## [Problem details]
Begin with the first line of the entries below and reproduce each line exactly, ending with the line that holds "NdTbCaO₄: 5.04 -3.64".

+ + +

Estimates from a network trained on simulations for real and hypothetical materials.

At the ML-r2SCAN+rVV10 with HSE06 band edges level, cubic BaTe(100) deposited on antifluorite Na2O(110), lattice match 2 shows a valence offset (film less substrate) of 1.20 eV.

At the ML-r2SCAN+rVV10 with HSE06 band edges level, Pm-3m BaZrO3(110) on P-4m2 Si3Ge(112) [diamond structure (110)] shows a valence offset (film less substrate) of -3.98 eV.

At the ML-r2SCAN+rVV10 with HSE06 band edges level, orthorhombic SrGa2Te4(010) deposited on monoclinic Zn2V2O7(021) shows a valence offset (film less substrate) of 3.12 eV.

According to ML-r2SCAN+rVV10 with HSE06 band edges, I-42d CuInS2(110) on R-3c NdGaO3(10-14) (remark: 4f levels left out) has a valence offset (film less substrate) of 2.77 eV.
# Approximate values from a learned model for possibly hypothetical materials (not simulated directly)

## Zr5Al3C (10-10) [P63/mcm]/MoS2 (0001) [R3m] Schottky contact
ML-r²SCAN+rVV10 with HSE06 band edges results
remark: this method failed a lab check
electron barrier height: 0.56 eV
Estimates, from a fitted model

# ML-estimated bandgap [eV]; ML-estimated enthalpy of formation ΔH_f [eV/at.]
NdTbCaO₄: 5.04 -3.64
In₀.₈₉₅₂Gd₀.₀₇₇₈Te: 0.60 -0.49
Tb₂Tl₂Sb₂Se₉: 0.95 -0.86
CuBr₁.₉₄Cl₀.₀₆: 1.57 -0.48
SnTe3P: 0.79 -0.12
BiOCl₀.₅₆Br₀.₄₄: 2.93 -1.31
Cs2AgBi0.7Sb0.3Cl6: 2.69 -1.50
Zr₂Bi₂S₂O₅: 1.86 -2.22
Sc₂Te₀.₃₅S₂.₆₅: 1.65 -2.08
RbCa₀.₉₈Fe₀.₀₂F₃ (Pm3̄m): 8.05 -3.69
Ba₂As₁.₆₂Bi₀.₃₈Se₅: 1.29 -1.15
Na2Nb4S4O19: 3.46 -2.13
Tb₂BaS₄: 2.77 -2.43
Sr₃Sn₀.₈₇Bi₂.₁₃Se₈: 0.75 -1.13
Gd₀.₉₄Ho₀.₀₆VO₄: 3.76 -3.16
Fe3Gd(SO)3: 0.84 -1.60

formula & symmetry & system & method & remark & result \\
\hline
SnTiO4 & No. 109 & chromium on the tin site, growth conditions most conducive to defect formation & ML-r²SCAN with HSE06 band edges & further charges may be stable & defect formation energy ΔH_D,q (q = 0, E_F = E_V) 0.39 eV \\
Co12Zn16YLa8Si3 & No. 12 & - & ML-DFT-r2SCAN & - & density of states at the Fermi energy 0.509 per eV per atom \\
K2FrF3 & No. 139 & - & ML-r²SCAN shifted to the HSE06 gap & - & optical birefringence (λ → ∞) 0.0062 \\
LiNa2Rb3TeO6 & No. 2 & - & ML-DFT-r2SCAN & - & elastic stiffness constant C11 98 GPa \\
orthorhombic perovskite-structured SrSnO3 (001)/Ag (111) interface & - & - & ML-r²SCAN+rVV10 & this method failed a lab check & Young–Dupré contact angle 100 ° \\
Lu4Al2O9 & P21/c & - & ML-DFT-r2SCAN & - & highest phonon frequency ω_max 939 1/cm \\
HZr4S8 & No. 10 & - & ML-DFT-r2SCAN & - & Im ε_inter at ħω = 1.5 eV 0.99 \\
Co2Ca5La4 & No. 10 & - & ML-DFT-r2SCAN & - & reflectance at 450 nm 52.9 % \\
Mg3MoN4 & Pmn21 & - & ML-DFT-r2SCAN & - & maximum ω_LO(Γ) 900 1/cm \\
BiVYPS8 & No. 14 & - & ML-r²SCAN+rVV10 shifted to the HSE06 gap & - & static index of refraction (electronic only) 2.62 \\
dicesium disulfide & No. 189 & evaluated at temperature T = 300 K & ML-r²SCAN+rVV10 & - & percent 4-phonon contribution to τ⁻¹ of heat-carrying phonons 14.1 \\
Ba2MgHgPoMoO9 & No. 1 & - & ML-DFT-r2SCAN & - & net magnetization 0.000 μ_B/atom \\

crystal; space group; functional; result
CaIrSn₂(103) slab; Immm; ML-DFT (r2SCAN); direction-averaged surface stress (tensile positive) 1.18 N/m
Al₁₂Co₂Ni₉Pt₃; P4̄; ML-DFT (r2SCAN); imaginary dielectric function ε2 (interband only) at 1 eV 16.9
Q: What does ML-r2SCAN with HSE06 band edges give for Si (110) contacted by Sc3FeC4 (remark: this method failed a lab check)?
A: The n-type barrier height is 0.40 eV.

Task: estimate the ML-HSE06 result for a-Si0.63Mg0.2Y0.17O1.12N0.39 (remark: a learned potential made the glass).
Answer: predicted band gap including tail states 4.58 eV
Learned estimates of DFT results (not simulated directly):

| Compound | Space group | Case | Functional | Remark | Result |
|---|---|---|---|---|---|
| CaNi₂As₂ | I4/mmm, #139 | neutral Va_Ni defect, Ni-rich | ML-r²SCAN | - | defect formation energy 0.33 eV |
| AlAs0.6875P0.3125/AlAs0.3125P0.6875 on In0.75Al0.25As(001) | - | - | ML-HSE06+SOC | this method failed a lab check | hole barrier from the first layer into the second 0.07 eV |
| monolayer BiOBr on Ni(111) | - | - | ML-r2SCAN+rVV10 | - | unrelaxed work of separation 0.53 J/m² |
| MgSiS₃ | Cmcm, #63 | - | ML-r²SCAN | - | mean electron mass 0.44 m_e |
| Al0.625Ga0.375As0.5P0.375Sb0.125/GaAs on Zn0.5Mg0.5S(110) | - | - | ML-HSE06+SOC | this method failed a lab check | hole barrier from the first layer into the second -0.28 eV |
| PrW₄Si₂ | Cmmm, #65 | Pr vacancy diffusion, path: the easiest | ML-r2SCAN on a learned potential's paths | - | migration barrier 2.94 eV |
| amorphous GeAsTeSe (atomic ratio Ge:As:Te:Se = 7:14:17:62) | - | - | ML-r2SCAN+D3 | a learned potential made the glass | formation energy 0.00 eV/atom |
| LaNi₃Zn₂ | Cmmm, #65 | - | ML-r²SCAN | - | estimated band gap 0.00 eV |
| Ca₂MnV₃(10-10) surface | P6₃/mmc, #194 | - | ML-r²SCAN | - | work function 2.73 eV |
| LaTiSbO6 | P2/c | - | ML-r²SCAN | - | mean electron mass 1.98 m_e |
| crystalline W₃Al/amorphous HfO₂ interface, with 4.5 interfacial O atoms per nm² | - | - | ML-r²SCAN | a learned potential made the glass; this method failed a lab check | effective work function 4.11 eV |
| Cu₆GaO₈Cl | Fm-3m, #225 | Ca_Cu defect, defect formation energy minimized over growth conditions | ML-r2SCAN with HSE06 band edges | further charges may be stable | formation energy with Fermi level in mid gap 2.14 eV |
| K₂NpO₂Br₄ | C2/m, #12 | - | ML-r²SCAN | - | mean electron mass 10.8 m_e |
| Ba2MoO5 | Pnma | - | ML-GW (G0W0@r2SCAN) | - | estimated band gap 4.17 eV |
| Ti₆CoGa₂ | P-62m, #189 | - | ML-r²SCAN | - | estimated band gap 0.00 eV |
| Zr₈Pt₃Ag | P4/mmm, #123 | - | ML-r²SCAN | - | estimated band gap 0.00 eV |
| amorphous In80Sn13W5Mg2 oxide | - | - | ML-r2SCAN with HSE06's shift | a learned potential made the glass; this method failed a lab check | estimated Tauc gap 2.44 eV |
| Ca₂MgMoN₄ | Pmn2₁, #31 | - | ML-r²SCAN | without LO-TO splitting | top optical phonon 871 cm-1 |
| amorphous GaSiP (atomic ratio Ga:Si:P = 10:66:24) | - | - | ML-r2SCAN+D3 | a learned potential made the glass | estimated gap without tail states 1.77 eV |
| amorphous Hf₁₉.₄Si₇.₁La₅.₈Ta₁.₇O₆₆ | - | - | ML-r²SCAN | a learned potential made the glass | static dielectric constant 16.1 |
| Re | P6₃/mmc, #194 | dilute Rh impurity | ML-r²SCAN | - | heat of solution from its element -0.47 eV |
| interface between amorphous Sc₀.₈In₀.₂O₁.₅ and GaN | - | - | ML-r2SCAN with hybrid band edges | a learned potential made the glass; this method failed a lab check | electron barrier 0.73 eV |
| AlGaN₂(000-1) with a Pt overlayer | - | - | ML-r²SCAN | - | interface energy 0.26 J/m² |
| Cd2ZnTe2Se | Cmc21 | Co on Zn's site | ML-r2SCAN+rVV10 with HSE06 band edges | further charges may be stable | transition level above valence band (0/-1) 1.65 eV |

Crystal	Space group	System	Method	Remark	Result
TaN (110)/monolayer arsenene	-	-	ML-r2SCAN+rVV10	-	unrelaxed work of separation 3.1 J/m²
Ca₃InRu₂Te₉	Pm	-	ML-r2SCAN	-	formation energy -0.8 eV/atom
NiCo2F6	P42/mnm	-	ML-HSE06	-	electronic permittivity 2.4
I4̄2d CuGaS₂ (110) with an Im3̄m V (110) overlayer	-	-	ML-r2SCAN+rVV10	this method failed a lab check	work of separation 3.0 J/m²
La₂IrAlC	P4/mmm	-	ML-r2SCAN	-	predicted band gap 0.0 eV
La2TiO5	Pnma	O vacancy	ML-HSE06	further charges may be stable	transition level above valence band (+1/0) 4.2 eV
Y3SnC	Pm-3m	Y migration by the vacancy mechanism, path: the easiest	ML-r2SCAN on a learned potential's paths	-	migration barrier 1.5 eV
C16H15LiBrN3	P-1	-	ML-HSE06	-	predicted band gap 3.5 eV
melt-quenched amorphous In₉As₅₁Se₄₀	-	-	ML-r2SCAN+rVV10	a learned potential made the glass	density 4.8 g/cm³
In₀.₉₃₇₅Ga₀.₀₆₂₅Sb/InSb grown on CdTe(110)	-	-	ML-HSE06+SOC	this method failed a lab check	electron barrier from the first layer into the second 0.0 eV
Ge in W at 400 K	-	-	ML-r2SCAN	-	free energy of segregation to grain boundaries -1.5 eV
AuNiTe₄ (2L)	-	-	ML-r2SCAN+rVV10	this method failed a lab check	work of separation 0.58 J/m²
Ni₄C	Cm	-	ML-HSE06	-	formation energy 0.1 eV/atom
Mg₃NiGe₇Pd₄₄Pt₁₄	R3̄m	-	ML-r2SCAN	-	resistivity at 300 K 30 μΩ cm
In (001)/monolayer PtSe₂	-	-	ML-r2SCAN+rVV10 with HSE06 band edges	this method failed a lab check	electron barrier 0.7 eV
β-Al0.5In0.5GaO3/β-Al0.5Ga1.5O3 on β-Al0.75In0.5Ga0.75O3(−201)	-	-	an ML model of a dielectric-dependent hybrid+SOC	this method failed a lab check	hole barrier from the first layer into the second 0.3 eV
Approximate values from a learned model for possibly hypothetical materials

When monoclinic NbV$_{5}$Ga$_{6}$ [No. 10] is calculated with ML-r²SCAN, the interband part of Im ε(ω) at a photon energy of 2 eV is 21.2.

We ran ML-r²SCAN on Cu7Zn3 [C2/m] and found that its interband part of Im ε(ω) at a photon energy of 2 eV is 1.44.

We ran ML-r²SCAN on tetragonal CaNiAuSi$_{2}$ [No. 119] and found that its interband part of Im ε(ω) at a photon energy of 2 eV is 8.8.

We ran ML-r²SCAN on La3Lu4Ag [P4/mmm] and found that its interband part of Im ε(ω) at a photon energy of 2 eV is 19.2.

We ran ML-r²SCAN on rhombohedral Hf$_{5}$Sn$_{2}$N$_{3}$ [No. 146] and found that its interband part of Im ε(ω) at a photon energy of 2 eV is 18.8.

When orthorhombic ZnTe$_{5}$ [No. 65] is calculated with ML-r²SCAN+rVV10, the interband part of Im ε(ω) at a photon energy of 2 eV is 17.4.

We ran ML-r²SCAN on tetragonal CaRh$_{2}$Sc$_{2}$ [No. 139] and found that its interband part of Im ε(ω) at a photon energy of 2 eV is 12.8.

We ran ML-r²SCAN on orthorhombic SrPdAl [No. 57] and found that its interband part of Im ε(ω) at a photon energy of 2 eV is 15.4.

We ran ML-r²SCAN on cubic ThAu$_{2}$Sn [No. 225] and found that its interband part of Im ε(ω) at a photon energy of 2 eV is 13.8.

When orthorhombic Cu$_{3}$Bi$_{10}$Pt$_{2}$ [No. 72] is calculated with ML-r²SCAN+rVV10, the interband part of Im ε(ω) at a photon energy of 2 eV is 26.5.

We ran ML-r²SCAN on monoclinic Co$_{4}$ZnAl [No. 15] and found that its interband part of Im ε(ω) at a photon energy of 2 eV is 16.9.

When orthorhombic Zr$_{2}$Au$_{2}$Zn [No. 71] is calculated with ML-r²SCAN, the interband part of Im ε(ω) at a photon energy of 2 eV is 18.1.

When trigonal SrLaMg$_{2}$Mn$_{2}$ [No. 164] is calculated with ML-r²SCAN, the interband part of Im ε(ω) at a photon energy of 2 eV is 15.4.

When orthorhombic Ni$_{2}$AlGe$_{3}$ [No. 38] is calculated with ML-r²SCAN, the interband part of Im ε(ω) at a photon energy of 2 eV is 23.6.

We ran ML-r²SCAN on monoclinic Sc$_{3}$Ag$_{2}$Mo$_{4}$ [No. 12] and found that its interband part of Im ε(ω) at a photon energy of 2 eV is 25.9.

When cubic IrMnCo$_{4}$ [No. 216] is calculated with ML-r²SCAN, the interband part of Im ε(ω) at a photon energy of 2 eV is 25.5.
Surrogate-model predictions for real and hypothetical materials

## CuPtAl [#189]
ML-r²SCAN results
solar-weighted absorptance of an optically thick sample: 33 %

## LaAl2Bi2 [#57]
ML-r²SCAN results
solar-weighted absorptance of an optically thick sample: 37 %

## Mn7Zn8Cu2Rh14 [#15]
ML-r²SCAN results
solar-weighted absorptance of an optically thick sample: 39 %

## YZn4Si3 [#123]
ML-r²SCAN results
solar-weighted absorptance of an optically thick sample: 40 %

## Hf4TaZn2Mo [#166]
ML-r²SCAN results
solar-weighted absorptance of an optically thick sample: 43 %

## Cu3P6Pb3WAu3 [#139]
ML-r²SCAN results
solar-weighted absorptance of an optically thick sample: 45 %

## ThCu2Ge2 [C2/m]
ML-r²SCAN results
solar-weighted absorptance of an optically thick sample: 45 %

## CaZnU2 [#62]
ML-r²SCAN+rVV10 results
solar-weighted absorptance of an optically thick sample: 37 %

+ + +

## [Exercise result]
Estimates from a network trained on simulations for real and hypothetical materials.

At the ML-r2SCAN+rVV10 with HSE06 band edges level, cubic BaTe(100) deposited on antifluorite Na2O(110), lattice match 2 shows a valence offset (film less substrate) of 1.20 eV.

At the ML-r2SCAN+rVV10 with HSE06 band edges level, Pm-3m BaZrO3(110) on P-4m2 Si3Ge(112) [diamond structure (110)] shows a valence offset (film less substrate) of -3.98 eV.

At the ML-r2SCAN+rVV10 with HSE06 band edges level, orthorhombic SrGa2Te4(010) deposited on monoclinic Zn2V2O7(021) shows a valence offset (film less substrate) of 3.12 eV.

According to ML-r2SCAN+rVV10 with HSE06 band edges, I-42d CuInS2(110) on R-3c NdGaO3(10-14) (remark: 4f levels left out) has a valence offset (film less substrate) of 2.77 eV.
# Approximate values from a learned model for possibly hypothetical materials (not simulated directly)

## Zr5Al3C (10-10) [P63/mcm]/MoS2 (0001) [R3m] Schottky contact
ML-r²SCAN+rVV10 with HSE06 band edges results
remark: this method failed a lab check
electron barrier height: 0.56 eV
Estimates, from a fitted model

# ML-estimated bandgap [eV]; ML-estimated enthalpy of formation ΔH_f [eV/at.]
NdTbCaO₄: 5.04 -3.64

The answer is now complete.